#### WHAT NEEDS TO BE DONE:
Reproduce the opening lines of the records exactly, please, stopping after the line that contains "As23H16S (P-1, triclinic);".

#### DATA TO EXAMINE:
Estimates, from a fitted model

For each compound: ML-estimated elastic constant C44 [GPa]; ML-estimated formation enthalpy [eV/atom]
Re<sub>0.7</sub>Fe<sub>0.3</sub> = 160 0.00
NbNi<sub>8</sub> = 110 -0.16
LuN<sub>12</sub> = 8 0.31
Mg<sub>2</sub>O = 46 -1.95
Mg<sub>2</sub>ReB<sub>4</sub>H<sub>20</sub> = 12 -0.14
CeTiGe<sub>3</sub>Ru<sub>2</sub>C<sub>4</sub> = 66 -0.30
F2 = 1.7 -0.22
Nb0.71Mo0.29 = 38 -0.08
Au<sub>4</sub>C<sub>3</sub> = 15 0.63
ScBr3 = 6.5 -1.99
Be<sub>2</sub>SnO<sub>3.3</sub>S<sub>0.7</sub> = 71 -2.28
Cr<sub>0.2</sub>Ru<sub>0.8</sub> = 180 0.03
CaTi2BrCl9 = 7.0 -1.92
Co<sub>0.23</sub>Pd<sub>0.77</sub> = 90 -0.04
FePNi = 80 -0.51
Fe0.69Zn0.31 = 80 -0.02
Predictions of a model fitted to DFT for known or invented materials:

junction between β-Al1.5In0.25Ga0.25O3 and β-(AlxGa1−x)2O3 (x = 0.625) grown on β-Ga2O3(−201); an ML model of a dielectric-dependent hybrid with spin–orbit coupling (remark: this method failed a lab check); valence band step from β-Al1.25Ga0.75O3 to β-Al1.5In0.25Ga0.25O3: 0.1 eV
LaAlO3(11−20)/Ca(111) interface; ML-r2SCAN+rVV10 (remark: this method failed a lab check); work of separation: 1.3 J/m^2
SrGeB2Se6 (P1); ML-r2SCAN; ε_inf: 6.9
a-SiO2 covered by Ga3Cu; ML-r2SCAN (remark: a learned potential made the glass; this method failed a lab check); EWF: 4.2 eV
AuBr3 (C2/m, monoclinic); ML-HSE06; ε_inf: 5.9
TiN(110)/CoAl(110) interface; ML-r2SCAN+rVV10 (remark: this method failed a lab check); work of separation: 3.1 J/m^2
As23H16S (P-1, triclinic); ML-HSE06; estimated bandgap energy: 1.9 eV
SmTl3 (Pm-3m, cubic), migration of the thallium vacancy, path: the easiest; ML-r2SCAN on a learned potential's paths; migration barrier: 0.4 eV
amorphous SiO2/HfO2 gate stack with 3.6×10¹⁴ cations/cm² in its 50% P–50% Tl oxide dipole layer; ML-r2SCAN (remark: a learned potential made the glass; this method failed a lab check; the HfO2 is largely crystalline); ΔVt: -0.95 V
TiN(001)/Co(0001) interface; ML-r2SCAN+rVV10 (remark: this method failed a lab check); work of separation: 2.5 J/m^2
Li2ZrN2 (P-3m1, trigonal); ML-r2SCAN; hole eff. mass: 0.6 m₀
LaReSi3 (I4mm, tetragonal); ML-r2SCAN; shear modulus μ: 61 GPa
Hf5Sn3 on O-terminated diamond(001); ML-r2SCAN; interface energy per unit area: -4.8 J/m^2
LuTi3 (Pm-3m); ML-r2SCAN; estimated bandgap energy: 0.0 eV
Ti2W2AuC3 (R-3m, rhombohedral); ML-r2SCAN; K_0: 259 GPa
CuPtTe4 (P2/m, monoclinic), (100) surface; ML-r2SCAN+rVV10; surface formation energy: 0.4 J/m^2
La2AuZn (Fm-3m, cubic); ML-r2SCAN; plasma energy: 4.5 eV
a-Al2O3 covered by RuSn; ML-r2SCAN (remark: a learned potential made the glass); rigid work of separation: 0.3 J/m^2
TmZnFeCoAu12 (I4_1md, tetragonal), (116) surface; ML-r2SCAN; surface formation energy: 1.0 J/m^2
non-crystalline Ge0.08As0.53Te0.08Se0.31; an ML model of a learned potential; mass per unit volume: 4.5 g/cm³
Zn0.5Cd0.5S0.375Se0.625/In0.625Al0.375As0.375Sb0.625 on GaAs0.375Sb0.625(001); ML-HSE06 with spin–orbit coupling (remark: this method failed a lab check); conduction band step from Zn0.5Cd0.5S0.375Se0.625 to In0.625Al0.375As0.375Sb0.625: 0.4 eV
NaLi17O9 (Imm2, orthorhombic), (001) surface; ML-r2SCAN; ionisation energy: 3.4 eV
Cr(110)/1L MoSi2N4 junction; ML-r2SCAN+rVV10 with HSE06 band edges (remark: this method failed a lab check); n-type Schottky barrier: 0.0 eV
Hf(0001)/1L PtS2 junction; ML-r2SCAN+rVV10 with HSE06 band edges (remark: this method failed a lab check); n-type Schottky barrier: 1.8 eV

{"formula": "ZrS", "sg": "Fm-3m, No. 225", "case": "(110) face", "xc": "ML-r2SCAN", "WF [eV]": 3.2}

| Crystal | Method | Remark | Result |
|---|---|---|---|
| 1L WSe2 with a LaO1.29N0.14 overlayer | ML-r2SCAN with hybrid band edges | a learned potential made the glass; this method failed a lab check | electron barrier from WSe2 into La1O1.29N0.14 2.6 eV |
| amorphous Zr1O0.8N0.8 on GaN | ML-r2SCAN with hybrid band edges | a learned potential made the glass; this method failed a lab check | electron barrier from GaN into Zr1O0.8N0.8 0.3 eV |
| GaP with a Nb0.9Hf0.1O2.45 overlayer | ML-r2SCAN with hybrid band edges | a learned potential made the glass; this method failed a lab check | electron barrier from GaP into Nb0.9Hf0.1O2.45 0.1 eV |
| amorphous Nd0.9Mg0.1O1.45 on Ge | ML-r2SCAN with hybrid band edges, after melting in r2SCAN | this method failed a lab check; 4f levels left out | electron barrier from Ge into Nd0.9Mg0.1O1.45 2.5 eV |
| 4H-SiC with a La0.7B0.3O1.09N0.27 overlayer | ML-r2SCAN with hybrid band edges | a learned potential made the glass; this method failed a lab check | electron barrier from 4H-SiC into La0.7B0.3O1.09N0.27 0.4 eV |
| amorphous Zr0.6Al0.4O1.54N0.17 on monolayer MoS2 | ML-r2SCAN with hybrid band edges | a learned potential made the glass; this method failed a lab check | electron barrier from MoS2 into Zr0.6Al0.4O1.54N0.17 1.9 eV |
| AlGaAs2 with a Zr0.6Al0.4O1.8 overlayer | ML-r2SCAN with hybrid band edges | a learned potential made the glass; this method failed a lab check | electron barrier from AlGaAs2 into Zr0.6Al0.4O1.8 1.1 eV |
| 4H-SiC with an Al2Zn2O5 overlayer | ML-r2SCAN with hybrid band edges | a learned potential made the glass; this method failed a lab check | electron barrier from 4H-SiC into Al2Zn2O5 -0.5 eV |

According to ML-r2SCAN+rVV10, MgCu₂ (100) on top of zirconium trialuminide (001) (remark: this method failed a lab check) has a work of separation per unit area of 3.04 J/m².
At the ML-r2SCAN+rVV10 with HSE06 band edges level, 1L-PtS₂ supported on cobalt disilicide (111) (remark: this method failed a lab check) shows an n-type Schottky barrier of 1.02 eV.
At the ML-r2SCAN+rVV10 level, O18H18N2 [P-1] shows a bulk modulus K of 19.4 GPa.
According to ML-r2SCAN+rVV10, Hf2V2Te3O [P4/nmm] has an αV/3 at 300 K of 11.7 10⁻⁶/K.
According to ML-r2SCAN with HSE06's shift, amorphous (SiO₂)₀.₈₁₂(B₂O₃)₀.₀₄₂(ZnO)₀.₀₇₃(SrO)₀.₀₇₃ (remark: a learned potential made the glass; this method failed a lab check) has a predicted optical gap E_opt from Tauc extrapolation of 6.33 eV.
According to ML-r2SCAN, from the Fermi surface, rhombohedral La₅Ni₂B₂N₅ [R3̄m] has a direction-averaged plasma frequency of 3.09 eV.
According to ML-HSE06, the point defect Pt_{Zn} in tetragonal Zn₂GeSiN₄ [I4̄] (remark: further charges may be stable) has a (+/0) donor level above the valence band of 1.55 eV.
At the ML-r2SCAN+rVV10 with HSE06 band edges level, bismuth selenide (0001) on top of barium hexafluorotitanate (101̄0) shows a valence band lineup (Bi₂Se₃ measured from BaTiF₆) of 4.76 eV.
According to ML-r²SCAN, triclinic Na₄Nb₉Bi₁₂Cl₉O₃₈ [P1] has a mh* of 4.6 mₑ.
At the ML-r²SCAN level, orthorhombic CuCrHfSe₄ [Imma] (remark: without LO-TO splitting) shows a highest-frequency Γ mode without LO–TO splitting of 276 cm-1.
At the ML-HSE06 + spin-orbit coupling level, the interface of Al₀.₅Ga₀.₅As₀.₁₈₇₅Sb₀.₈₁₂₅ with In₀.₁₈₇₅Al₀.₂₅Ga₀.₅₆₂₅As₀.₂₅P₀.₇₅ on a (001) InP substrate (remark: this method failed a lab check) shows a conduction band lineup (In₀.₁₈₇₅Al₀.₂₅Ga₀.₅₆₂₅As₀.₂₅P₀.₇₅ measured from Al₀.₅Ga₀.₅As₀.₁₈₇₅Sb₀.₈₁₂₅) of -0.37 eV.
At the ML-HSE06 level, monoclinic C₂H₄Ba₂F₂O₆S₂ [P2₁/c] shows an optical dielectric constant of 2.53.
At the ML-r2SCAN+rVV10 level, the (0001) surface of NaIn(CO3)2 [P63/m] shows an ionization potential of 5.64 eV.
According to ML-r²SCAN, the (021) surface of Ta14NbV [Cmmm] has a surface energy γ of 2.73 J/m².
At the ML-r²SCAN level, Ti2Zr2C2O2N [R-3m] shows a predicted Eg of 0.00 eV.
At the ML-r2SCAN+rVV10 level, the (110) surface of BaSe [Fm-3m] (from the bulk band edges) shows an ionization potential of 4.62 eV.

#### TASK RESULT:
Estimates, from a fitted model

For each compound: ML-estimated elastic constant C44 [GPa]; ML-estimated formation enthalpy [eV/atom]
Re<sub>0.7</sub>Fe<sub>0.3</sub> = 160 0.00
NbNi<sub>8</sub> = 110 -0.16
LuN<sub>12</sub> = 8 0.31
Mg<sub>2</sub>O = 46 -1.95
Mg<sub>2</sub>ReB<sub>4</sub>H<sub>20</sub> = 12 -0.14
CeTiGe<sub>3</sub>Ru<sub>2</sub>C<sub>4</sub> = 66 -0.30
F2 = 1.7 -0.22
Nb0.71Mo0.29 = 38 -0.08
Au<sub>4</sub>C<sub>3</sub> = 15 0.63
ScBr3 = 6.5 -1.99
Be<sub>2</sub>SnO<sub>3.3</sub>S<sub>0.7</sub> = 71 -2.28
Cr<sub>0.2</sub>Ru<sub>0.8</sub> = 180 0.03
CaTi2BrCl9 = 7.0 -1.92
Co<sub>0.23</sub>Pd<sub>0.77</sub> = 90 -0.04
FePNi = 80 -0.51
Fe0.69Zn0.31 = 80 -0.02
Predictions of a model fitted to DFT for known or invented materials:

junction between β-Al1.5In0.25Ga0.25O3 and β-(AlxGa1−x)2O3 (x = 0.625) grown on β-Ga2O3(−201); an ML model of a dielectric-dependent hybrid with spin–orbit coupling (remark: this method failed a lab check); valence band step from β-Al1.25Ga0.75O3 to β-Al1.5In0.25Ga0.25O3: 0.1 eV
LaAlO3(11−20)/Ca(111) interface; ML-r2SCAN+rVV10 (remark: this method failed a lab check); work of separation: 1.3 J/m^2
SrGeB2Se6 (P1); ML-r2SCAN; ε_inf: 6.9
a-SiO2 covered by Ga3Cu; ML-r2SCAN (remark: a learned potential made the glass; this method failed a lab check); EWF: 4.2 eV
AuBr3 (C2/m, monoclinic); ML-HSE06; ε_inf: 5.9
TiN(110)/CoAl(110) interface; ML-r2SCAN+rVV10 (remark: this method failed a lab check); work of separation: 3.1 J/m^2
As23H16S (P-1, triclinic); ML-HSE06; estimated bandgap energy: 1.9 eV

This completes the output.